_Action item_.
The stretch wanted below opens at the line containing "mass 18.5 m₀" and closes at the line containing "channel 0.05 eV". Please return it exactly, with no other lines.

--- Records supplied Enclosed Below ---

tetragonal Ca₂Ni₆As₃PdPb [I4/mmm, no. 139] by ML-r2SCAN => lowest plasma frequency 2.3 eV
CaLaCoO4 [P21] by ML-r2SCAN+U => hole mass (along c) 2.7 m_e
Pb3ZrTi2O9 [Cm], F on O's site, in the growth that favours it most by ML-r2SCAN with HSE06 band edges (remark: further charges may be stable) => formation energy with Fermi level at valence band top (charge -1) 5.0 eV
sphalerite ZnTe, Li on the Zn site (LiZn) by ML-DD-RSH-CAM (remark: further charges may be stable) => transition level below conduction band (0/-1) 2.4 eV
orthorhombic Ti₃Zn₃Ni₄Pd₂ [Cmcm, no. 63] by ML-r2SCAN => interband ε2 (3 eV) 20
monoclinic IrGa₃ [Cm, no. 8], neutral Ir monovacancy (VIr), Ir-rich by ML-r2SCAN => unrelaxed formation energy 2.6 eV
orthorhombic Th₄InBiN [Cmcm, no. 63] by ML-r2SCAN+rVV10 => density 11 g/cm³
hexagonal HfSe [P6₃/mmc, no. 194] by ML-r2SCAN => sunlight absorbed by an opaque piece 46 %
rhombohedral Sc₄PdPtBi₂ [R3̄m, no. 166] by ML-r2SCAN => permittivity at 633 nm (ε2) 15
orthorhombic Y₆Ga₂Bi [Immm, no. 71] by ML-r2SCAN => elastic constant (C66) 39 GPa
NaP4N7 [Pnma] by ML-r2SCAN shifted to the HSE06 gap => Abbe number 46
AuIrGa [C2] by ML-r2SCAN => colour CIELAB (L*) 78
Ta2Fe15B6W [I4/mcm] by ML-r2SCAN => interband ε2 (1.25 eV) 34
rhombohedral NaNbO₃ [R3c, no. 161] by ML-r2SCAN, of the electrons alone, at long wavelengths => refractive index 2.2
tetragonal Ba₂La₆Zn₃Te₂As₆S₃ [I4̄, no. 82] by ML-r2SCAN => predicted least direct gap slope with log volume 1.3 eV
tetragonal Sr₅TeSe₄ [I4/m, no. 87] by ML-r2SCAN+rVV10 and r2SCAN => hole polaron mass 1.0 m_e
orthorhombic KCaSCl [Pnma, no. 62] by ML-r2SCAN => minimum lattice thermal conductivity 0.67 W/(m K)
SrMg2As2 [P-3m1] by ML-r2SCAN+rVV10 and r2SCAN => hole polaron binding 28 meV
monoclinic NaCuGaF₆ [C2, no. 5] by ML-r2SCAN shifted to the HSE06 gap => birefringence at long wavelengths 0.04
trigonal ScZnRh₂Ga₂ [P3̄m1, no. 164] by ML-r2SCAN => interband ε2 (0.5 eV) 50
BaTi5O11 [P21/c] by ML-r2SCAN => strongest infrared line 279 cm-1
tetragonal TiCoPtAl [I4̄m2, no. 119] by ML-r2SCAN => hydrostatic bulk modulus 199 GPa
Sc4Se2S [Cmmm] by ML-r2SCAN (remark: probably metallic, and in good metals electrons carry most of the heat) => minimum lattice thermal conductivity 0.9 W/(m K)
hexagonal Zr₂ScSiNi₃As₂ [P6̄2m, no. 189] by ML-r2SCAN => resistivity times mean free path along best axis 19 ×10⁻¹⁶ Ω m²
monoclinic AuSb₂Te₂ [C2/m, no. 12] by ML-r2SCAN+rVV10 => interband ε2 (1.5 eV) 39
trigonal Sr₅Bi₂Te₂Se₆ [P3̄m1, no. 164] by ML-r2SCAN+rVV10 => universal anisotropy index 0.9
HfRhAs [F-43m] by ML-HSE06 => volume 18 Å³/atom
PdCu7 [Fm-3m] by ML-r2SCAN => permittivity at 633 nm (ε2) 14
La3Rh3Sb4 [I-43d] by ML-r2SCAN => elastic constant (C12) 73 GPa
NiBeTe2 [Pna21] by ML-r2SCAN+rVV10 and r2SCAN => strongest infrared line's intensity 198 km/mol
GePt2Cu [P4/mmm] by ML-r2SCAN => elastic constant (C12) 167 GPa
monoclinic Sr₃P₃N₇ [P2/c, no. 13] by ML-r2SCAN => refractive index 2.0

Surrogate-model predictions for known or invented materials:

Q: What does ML-r2SCAN+rVV10 give for a (101)-oriented tetragonal Ga3LuTe4 surface (I4/mmm, #139)?
A: The γ_surf is 0.38 J/m2.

Estimates, from a fitted model

Columns: ML-estimated bandgap [eV]; ML-estimated characteristic Debye temperature [K]
ReY3O7: 1.24, 468
Fe5Cr3K4F26: 3.03, 366
monoclinic SnS3 [#11]: 1.91, 239
Tl2MgI4: 2.88, 105
In5Cd4RbS12: 2.34, 217
K6Ta2.6Nb1.4S22: 1.93, 202
Pr2Br5: 1.45, 168
Na5Al3SnHgTe10: 1.31, 154
MgEuAsO: 0.97, 306
La0.39Y0.61H3: 2.28, 456
EuRb2GeS4: 2.39, 196
KSnSe0.03S2.97Au: 2.30, 152
Sr2Mg0.2Ca0.8WO6: 3.60, 422
ZnSiSb2: 1.18, 280
Nd4Se3S4 [Amm2]: 1.63, 266
LuSi0.2Sn0.8Au: 0.32, 254
Ti2SnS6: 0.91, 290
Li0.2Rb0.8PPbO4: 4.31, 253
BiLa3O6: 3.20, 310
Li0.93Zn0.1Ge1.9Ga0.07N3: 3.73, 627
Ba2MnAg1.46Cu0.4Se2Cl2: 2.28, 191
CuBa6H16Cl6O12: 3.25, 270
Ga0.9Hg0.08Sb0.92Te0.1: 0.62, 242
cubic Rb2Mn0.9Cd0.1Cl6 [#225]: 1.94, 169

A fitted model's guesses for known or invented materials.

compound	space group	method	remark	result
Rb3KRu2O8	P-1	ML-r2SCAN	-	valence-band density-of-states effective mass 18.5 m₀
NiV2Sb	Pnma	ML-r2SCAN	-	real part ε_1 of the complex permittivity for 633 nm light 6.6
La₂MgRh₃As₄	P4̄m2, No. 115	ML-r2SCAN	-	real part ε_1 of the complex permittivity for 633 nm light 2.8
Sr₁₆Zr₃GeO₂₄	P1, No. 1	ML-HSE06	-	optical birefringence 0.010
Sc₂RuGa₂	C2/m, No. 12	ML-r2SCAN	-	best-axis ρλ 13.4 ×10⁻¹⁶ Ω m²
cubic CoSi₂(110)/rhombohedral CaCO₃(0001) stack	-	ML-r2SCAN+rVV10	-	interface dipole Δ 1.42 eV
MnCoSnGeF₈	P4/nmm, No. 129	ML-r2SCAN+rVV10	-	predicted minimum vertical gap between the valence and conduction bands 2.44 eV
amorphous Si71Sr18Mg11 oxynitride with 72% N	-	ML-r2SCAN+rVV10	a learned potential made the glass	mean nearest-neighbour bond distance 2.026 Å
P₈H₂₀I₂FeO₆	P1̄, No. 2	ML-r2SCAN+rVV10	-	CB1–CB2 separation within the CBM spin channel 0.05 eV
In₀.₀₆₂₅Al₀.₁₂₅Ga₀.₈₁₂₅N/Mg₀.₂₅Cd₀.₀₆₂₅Zn₀.₆₈₇₅O heterojunction on GaN(101̄0)	-	ML-HSE06 + SOC	-	predicted energy gap of the second layer 2.99 eV
Zn₄Ga₃	C2/m, No. 12	ML-r2SCAN	-	CIE 1976 lightness 93.5
AgSbSe₂	C2/m, No. 12	ML-HSE06	-	predicted E_g^dir (with SOC) 0.93 eV
Pt2Ag	C2/m	ML-r2SCAN	-	real part ε_1 of the complex permittivity for 633 nm light -14.0
LaAg₃Zr₄	P4/mmm, No. 123	ML-r2SCAN	-	interband ε_2 at 1.5 eV 26.9
Pd₅Ge	Cmmm, No. 65	ML-r2SCAN	-	best-axis ρλ 10.1 ×10⁻¹⁶ Ω m²
R-3 NiTiO3(10-11) on Pcca BiGaO3(100), fit 2	-	ML-r2SCAN+rVV10	-	interface dipole Δ 0.92 eV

At the ML-r²SCAN+U level, TlCa2NbO6 in #14 shows an isochoric specific heat capacity (298 K) of 0.429 J g⁻¹ K⁻¹. At the ML-r²SCAN+U level, SrEuSO6 in C2 shows an isochoric specific heat capacity (298 K) of 0.449 J g⁻¹ K⁻¹. According to ML-r²SCAN+rVV10, Tl3PS3 in R3m has an isochoric specific heat capacity (298 K) of 0.215 J g⁻¹ K⁻¹. At the ML-r2SCAN meta-GGA level, EuGd2Te4 in #62 shows an isochoric specific heat capacity (298 K) of 0.176 J g⁻¹ K⁻¹. At the ML-r²SCAN+rVV10 level, SiSeO in #14 shows an isochoric specific heat capacity (298 K) of 0.460 J g⁻¹ K⁻¹. At the ML-r2SCAN meta-GGA level, Ag6Fe2PtS8 in P-4m2 shows an isochoric specific heat capacity (298 K) of 0.324 J g⁻¹ K⁻¹. At the ML-r²SCAN+U level, MgCe4VO8 in #65 shows an isochoric specific heat capacity (298 K) of 0.388 J g⁻¹ K⁻¹. According to ML-r²SCAN+U, Ba2Zn2Ga2Cr7Ge2O22 in #164 has an isochoric specific heat capacity (298 K) of 0.486 J g⁻¹ K⁻¹. According to ML-r2SCAN meta-GGA, Cs4Rb4Be3Ge3O10 in #15 has an isochoric specific heat capacity (298 K) of 0.378 J g⁻¹ K⁻¹. According to ML-r2SCAN meta-GGA, Sc2Ge2O7 in #227 has an isochoric specific heat capacity (298 K) of 0.567 J g⁻¹ K⁻¹. At the ML-r2SCAN meta-GGA level, NaMgAs in P4/nmm shows an isochoric specific heat capacity (298 K) of 0.579 J g⁻¹ K⁻¹. According to ML-r²SCAN+U, Li8Ta7O22 in #4 has an isochoric specific heat capacity (298 K) of 0.420 J g⁻¹ K⁻¹.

# Surrogate-model predictions (not calculations)

compound; theory; remark; unrelaxed work of separation [J/m²]
GaZr–amorphous Al2O3 interface, with 4.5 interfacial O atoms per nm²; ML-r2SCAN; a learned potential made the glass; 2.7
crystalline V–amorphous SiO2 interface; ML-r2SCAN; a learned potential made the glass; 2.9
Al3Pt–amorphous ZrO2 interface; ML-r2SCAN; a learned potential made the glass; 2.2
largely disordered AlY–amorphous Al2O3 interface; ML-r2SCAN; a learned potential made the glass; 3.2
Ru3Al–amorphous ZrO2 interface; ML-r2SCAN; a learned potential made the glass; 2.3
Sr3Ta–amorphous SiO2 interface; ML-r2SCAN; a learned potential made the glass; 3.0
crystalline Hf3TiN4–amorphous HfO2 interface, with 4.5 interfacial O atoms per nm²; ML-r2SCAN; a learned potential made the glass; 5.3
MnRe–amorphous Al2O3 interface; ML-r2SCAN; a learned potential made the glass; 2.3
Machine-learning estimates for possibly hypothetical materials:

With ML-r2SCAN+rVV10, we obtain for a (11-20) slab of HfH2Te (R3m) a valence band maximum below the vacuum level of 4.83 eV.
With ML-DFT-r2SCAN, we obtain for a (110) slab of Sn2PbO6 (P42/mnm) a valence band maximum below the vacuum level of 7.58 eV.
With ML-DFT-r2SCAN, we obtain for a (010) slab of ScRb3O4 (P21/c) a valence band maximum below the vacuum level of 2.84 eV.
With ML-DFT-r2SCAN, we obtain for a (10-1) slab of Al2GaZn4Co3Li10As10 (C2) a valence band maximum below the vacuum level of 3.74 eV.
With ML-r2SCAN+rVV10, we obtain for the (010) surface of Bi3SbS6 (Pc) a valence band maximum below the vacuum level of 5.69 eV.
Calculations on a (110) slab of CdSrI4 (Cmcm) with ML-r2SCAN+rVV10 yield a valence band maximum below the vacuum level of 6.75 eV.
With ML-r2SCAN+rVV10, we obtain for a (20-1) slab of Ac2O3 (C2/m) a valence band maximum below the vacuum level of 5.24 eV.
Calculations on a (110) slab of InSb (F-43m) with ML-r2SCAN+rVV10 yield a valence band maximum below the vacuum level of 4.71 eV.
With ML-DFT-r2SCAN, we obtain for a (311) slab of Al2MnTe4 (Fd-3m) a valence band maximum below the vacuum level of 5.32 eV.
With ML-r2SCAN+rVV10, we obtain for a (0001) slab of YBiSe3 (P-31m) a valence band maximum below the vacuum level of 6.41 eV.
Calculations on a (0001) slab of CdKP (P63/mmc) with ML-DFT-r2SCAN yield a valence band maximum below the vacuum level of 1.45 eV.
With ML-r2SCAN+rVV10, we obtain for a (11-20) slab of Zn5SeTe4 (R3m) a valence band maximum below the vacuum level of 5.53 eV.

Within ML-r2SCAN+rVV10, C28H40NiO2Te2 (P-1) is found to have a spacing of the two lowest CBs of 0.36 eV.
Within ML-r2SCAN+rVV10, As2 Ba1 Se4 (Cc) is found to have a spacing of the two lowest CBs of 0.13 eV.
Task: estimate the ML-r2SCAN+U result for Sr2MnWO6 (R3, no. 146).
Answer: effective hole mass for density of states calculations 10.2 m_0

Task: estimate the ML-r2SCAN+rVV10 result for Ca24LaU2Bi18 (R-3, no. 148).
Answer: effective hole mass for density of states calculations 6.2 m_0

Q: What does ML-r2SCAN give for Cs2AuIF8 (Immm, no. 71)?
A: The effective hole mass for density of states calculations is 12.1 m_0.

Task: estimate the ML-r2SCAN+rVV10 result for InAlTe3 (C2/m, no. 12).
Answer: effective hole mass for density of states calculations 1.47 m_0

Q: What does ML-r2SCAN+rVV10 give for Cs3KNaCl5 (P31m, no. 157)?
A: The effective hole mass for density of states calculations is 10.4 m_0.

Task: estimate the ML-r2SCAN+U result for Ca6RuO8 (Fm-3m, no. 225).
Answer: effective hole mass for density of states calculations 7.1 m_0

Task: estimate the ML-r2SCAN+rVV10 result for Na2TiSb2S6 (C2/m, no. 12).
Answer: effective hole mass for density of states calculations 0.92 m_0

Task: estimate the ML-r2SCAN+rVV10 result for Rb2MgNp2Te6 (C2/m).
Answer: effective hole mass for density of states calculations 5.0 m_0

Task: estimate the ML-HSE06 hybrid DFT result for K$_\text{Ra}$ in Ra$_{2}$OTe (space group P4/nmm, No. 129) (remark: further charges may be stable).
Answer: charge-state transition level (0/-) referenced to the VBM 0.22 eV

Machine-learning estimates:

crystal	method	remark	formation energy [eV/atom]
amorphous Sb78Ga6Te12Se4	ML-r2SCAN+rVV10	a learned potential made the glass	0.06
amorphous Hf54Si35Sr11 oxynitride with 43% N	ML-r2SCAN+rVV10	a learned potential made the glass	-2.54
amorphous Ge39As5Bi56	ML-r2SCAN+rVV10	a learned potential made the glass	0.13
non-crystalline Ge$_{0.11}$B$_{0.1}$C$_{0.72}$N$_{0.07}$ (ρ = 3.133 g/cm³)	ML-r2SCAN+rVV10	a learned potential made the glass	0.46
non-crystalline In$_{0.13}$Te$_{0.74}$Se$_{0.13}$	ML-r2SCAN+rVV10	a learned potential made the glass	-0.05
non-crystalline Zn$_{0.06}$Sb$_{0.17}$S$_{0.77}$	ML-r2SCAN+rVV10	a learned potential made the glass	-0.08
non-crystalline HfSiZrO$_{x}$N$_{y}$ (Hf:Si:Zr = 62:29:9, O:N = 50:50)	ML-r2SCAN+rVV10	a learned potential made the glass	-2.47
amorphous Ge51Te28Se21	ML-r2SCAN+rVV10	a learned potential made the glass	0.00
amorphous Si85Ba15 oxide	ML-r2SCAN+rVV10	a learned potential made the glass	-3.04
amorphous B52La28Si10Ti10 oxide	ML-r2SCAN+rVV10	a learned potential made the glass	-3.07
amorphous Ta58Pb31Si11 oxide	ML-r2SCAN+rVV10	a learned potential made the glass	-2.69
amorphous Si88Y12 oxynitride with 50% N	ML-r2SCAN+rVV10	a learned potential made the glass	-2.04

Estimates, from a fitted model

ML-estimated lattice parameter [nm]
Ca3FeRh0.7Au0.3O6 (R-3c, no. 167) = 0.985
NiAgFeGe (F-43m, no. 216) = 0.6044
B0.8Fe0.2PH4NO4F (P2_13, no. 198) = 0.873
TbCoF6 (P4_2/m, no. 84) = 0.711
Ni2CrGe (Fm-3m, no. 225) = 0.5957
GaSe2 (I4/mcm, no. 140) = 0.740
GdMo6Sn6 (P6/mmm) = 0.665
La2GeH2 (P-3m1, no. 164) = 0.4358
Ca2MnTeS6 (Fm-3m, no. 225) = 0.987
Rb3Fe2F9 (P-62c, no. 190) = 0.6135
BaNi4As2 (R-3m, no. 166) = 0.631
P3TaTe4 (P-43m, no. 215) = 0.736
Sr2Co2SnSb2O2 (I4/mmm, no. 139) = 0.4199
Sr0.75Mg0.25CuSeF (P4/nmm, no. 129) = 0.4079
Co2MnSn0.09Sb0.91 (Fm-3m) = 0.6012
SrScSi4O10 (P4/ncc, no. 130) = 0.893
MgAg0.965Ni0.0043Pd0.0008Sb0.99 (I-4c2, no. 120) = 0.714
Sr4Nd2Cu2O9 (P-4n2) = 0.5105
Cr2Ge2O5 (P4_2/m, no. 84) = 0.811
DyBPt3 (Pm-3m) = 0.4073
RbCa3RuO6 (R-3c) = 0.884
LiSr2H3O (I4/mmm) = 0.4079
LaCd2Ir4 (I4/mmm) = 0.748
Zn3Ni20Al6 (Fm-3m, no. 225) = 0.5474
Na2VO2F (Fm-3m, no. 225) = 0.4294
SmTe2Tl (R-3m) = 0.4471
Sr4OF6 (P6_3mc, no. 186) = 0.783
In1.96Ni3.1Se1.13Te0.05S0.72 (R-3m, no. 166) = 0.5588
YbAl3Ni2 (P6/mmm, no. 191) = 0.726
Hf0.19Zr0.81C0.96 (Fm-3m) = 0.5147
Ba3Tl2P6H6O18 (R-3) = 0.892
skutterudite Sb3Ru = 0.923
A (111)-oriented surface of orthorhombic B5CoRu3 (Amm2) was studied in ML-r2SCAN meta-GGA, where its surface energy equals 2.20 J/m².
Within ML-r2SCAN meta-GGA, a (122)-oriented surface of orthorhombic CaCu2O4Sr (Amm2) is found to have a surface energy of 0.99 J/m².
A (010)-oriented surface of monoclinic CdNbTe (Cm) was studied in ML-r2SCAN meta-GGA, where its surface energy equals 0.77 J/m².
The (10-11) surface of InZr3 (P6/mmm) was studied in ML-r2SCAN meta-GGA, where its surface energy equals 1.78 J/m².
Within ML-r2SCAN+rVV10, a (100)-oriented surface of monoclinic AsBi3S3Te3 (Cm) is found to have a surface energy of 0.25 J/m².
A (001)-oriented surface of triclinic Ge2Li2Mg2N6Na2Sr (P-1) was studied in ML-r2SCAN meta-GGA, where its surface energy equals 0.97 J/m².
The (11-26) surface of La9Mg3Ta16Fe2Co3 (R3m) was studied in ML-r2SCAN meta-GGA, where its surface energy equals 1.38 J/m².
The (10-14) surface of Fe4CoGe2 (R-3m) was studied in ML-r2SCAN meta-GGA, where its surface energy equals 1.72 J/m².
Estimates, from a fitted model

# ML-estimated band gap [electronvolts]; ML-estimated melting point [K]; ML-estimated dielectric constant
Cd2 Cr1 F7 | 4.37 1200 8.0
P-421m Y2Mg2SiSe7 | 2.37 1300 12.6
Ho0.5Dy0.5CoO3 | 1.45 2000 16.5
H7 N4 V1 | 3.18 550 6.7
F1 N1 Ti1 | 2.06 1600 34.8
Ca0.1Ge0.9Se | 1.25 880 27.7
Co1 O3 V1 | 1.60 1600 15.3
CaMg2As0.1N1.9 | 2.93 1800 15.4
Ag3 Cs1 Ho2 Se5 (Cmcm, #63) | 1.83 1300 14.0
K2Sn(NH2)6 | 3.49 620 6.4
In1 S8 V2 Y1 | 1.45 1200 12.6
Fe1 Li1 O8 Te2 | 2.51 1200 14.1
SnSe0.85S0.15 (Pnma, #62) | 0.88 1000 33.3
MgAlInHg4Te8 | 0.91 950 16.2
Ca(YS2)2 | 2.97 1900 14.3
Ce6 Li1 S11 Sb1 | 1.87 1700 19.1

Approximate values from a learned model (not calculations).

NiSi$_2$ (110) (fluorite type) covered by RuAl (110) by ML-r2SCAN+rVV10 (remark: this method failed a lab check) → work of separation W$_{sep}$ 3.84 J/m²
TiO2-terminated BaTiO$_3$ (001) (cubic perovskite type) covered by Al$_3$Sc (111) by ML-r2SCAN+rVV10 (remark: this method failed a lab check) → work of separation W$_{sep}$ 1.74 J/m²
Ni$_2$Si (101) (Co2Si type) covered by Sn (100) by ML-r2SCAN+rVV10 (remark: this method failed a lab check) → work of separation W$_{sep}$ 2.17 J/m²
GaN (11$\bar{2}$0) (wurtzite type) covered by Pd (111) by ML-r2SCAN+rVV10 (remark: this method failed a lab check) → work of separation W$_{sep}$ 2.25 J/m²
YTaO$_4$ ($\bar{1}$11) (M′-fergusonite type) covered by Rh (001) by ML-r2SCAN+rVV10 (remark: this method failed a lab check) → work of separation W$_{sep}$ 1.39 J/m²
Ni(111) on NaCl(001) (rock salt structure) by ML-r2SCAN+rVV10 (remark: this method failed a lab check) → work of separation W$_{sep}$ 0.47 J/m²
Li$_3$PO$_4$ (110) (lithiophosphate type) covered by Cu (001) by ML-r2SCAN+rVV10 (remark: this method failed a lab check) → work of separation W$_{sep}$ 0.52 J/m²
YB$_6$ (111) (calcium hexaboride type) covered by Sr (001) by ML-r2SCAN+rVV10 (remark: this method failed a lab check) → work of separation W$_{sep}$ 1.28 J/m²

--- End of Enclosed Records supplied ---

_Task response_.
Rb3KRu2O8	P-1	ML-r2SCAN	-	valence-band density-of-states effective mass 18.5 m₀
NiV2Sb	Pnma	ML-r2SCAN	-	real part ε_1 of the complex permittivity for 633 nm light 6.6
La₂MgRh₃As₄	P4̄m2, No. 115	ML-r2SCAN	-	real part ε_1 of the complex permittivity for 633 nm light 2.8
Sr₁₆Zr₃GeO₂₄	P1, No. 1	ML-HSE06	-	optical birefringence 0.010
Sc₂RuGa₂	C2/m, No. 12	ML-r2SCAN	-	best-axis ρλ 13.4 ×10⁻¹⁶ Ω m²
cubic CoSi₂(110)/rhombohedral CaCO₃(0001) stack	-	ML-r2SCAN+rVV10	-	interface dipole Δ 1.42 eV
MnCoSnGeF₈	P4/nmm, No. 129	ML-r2SCAN+rVV10	-	predicted minimum vertical gap between the valence and conduction bands 2.44 eV
amorphous Si71Sr18Mg11 oxynitride with 72% N	-	ML-r2SCAN+rVV10	a learned potential made the glass	mean nearest-neighbour bond distance 2.026 Å
P₈H₂₀I₂FeO₆	P1̄, No. 2	ML-r2SCAN+rVV10	-	CB1–CB2 separation within the CBM spin channel 0.05 eV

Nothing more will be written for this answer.